=== WHAT THE EXERCISE ASKS ===
Find the line with "InMgON; Pmc2_1, no." in the records below. Copy it and every line after it, up to and including the line with "cubic Ar (100)/trigonal".

=== PROVIDED MATERIAL ===
- Opening Delimiter -

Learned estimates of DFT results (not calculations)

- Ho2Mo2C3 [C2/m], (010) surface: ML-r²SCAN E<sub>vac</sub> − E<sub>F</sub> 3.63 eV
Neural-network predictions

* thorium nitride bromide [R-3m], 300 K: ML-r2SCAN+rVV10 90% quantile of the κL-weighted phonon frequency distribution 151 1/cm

- Closing Delimiter -
- Opening Delimiter -

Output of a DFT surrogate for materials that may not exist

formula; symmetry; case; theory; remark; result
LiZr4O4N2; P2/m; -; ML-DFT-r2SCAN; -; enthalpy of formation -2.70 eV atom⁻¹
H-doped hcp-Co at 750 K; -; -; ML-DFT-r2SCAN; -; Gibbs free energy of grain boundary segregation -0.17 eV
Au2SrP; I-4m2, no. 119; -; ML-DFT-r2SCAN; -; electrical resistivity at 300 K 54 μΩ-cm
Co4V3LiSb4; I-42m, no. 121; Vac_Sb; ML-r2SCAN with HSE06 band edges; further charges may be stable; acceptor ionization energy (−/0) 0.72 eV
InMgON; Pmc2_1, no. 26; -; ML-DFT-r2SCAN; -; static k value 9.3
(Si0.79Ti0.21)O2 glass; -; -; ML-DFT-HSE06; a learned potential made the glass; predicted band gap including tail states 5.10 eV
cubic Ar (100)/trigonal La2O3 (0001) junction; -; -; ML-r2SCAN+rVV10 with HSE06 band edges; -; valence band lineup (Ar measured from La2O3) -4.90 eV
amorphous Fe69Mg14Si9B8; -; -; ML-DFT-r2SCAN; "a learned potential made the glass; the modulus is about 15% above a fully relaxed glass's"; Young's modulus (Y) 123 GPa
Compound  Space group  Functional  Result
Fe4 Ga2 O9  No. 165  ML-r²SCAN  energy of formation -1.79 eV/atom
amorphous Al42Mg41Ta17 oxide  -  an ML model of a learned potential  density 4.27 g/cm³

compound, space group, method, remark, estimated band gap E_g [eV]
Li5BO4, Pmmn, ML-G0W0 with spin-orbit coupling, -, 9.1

- Closing Delimiter -

=== EXPECTED ANSWER ===
InMgON; Pmc2_1, no. 26; -; ML-DFT-r2SCAN; -; static k value 9.3
(Si0.79Ti0.21)O2 glass; -; -; ML-DFT-HSE06; a learned potential made the glass; predicted band gap including tail states 5.10 eV
cubic Ar (100)/trigonal La2O3 (0001) junction; -; -; ML-r2SCAN+rVV10 with HSE06 band edges; -; valence band lineup (Ar measured from La2O3) -4.90 eV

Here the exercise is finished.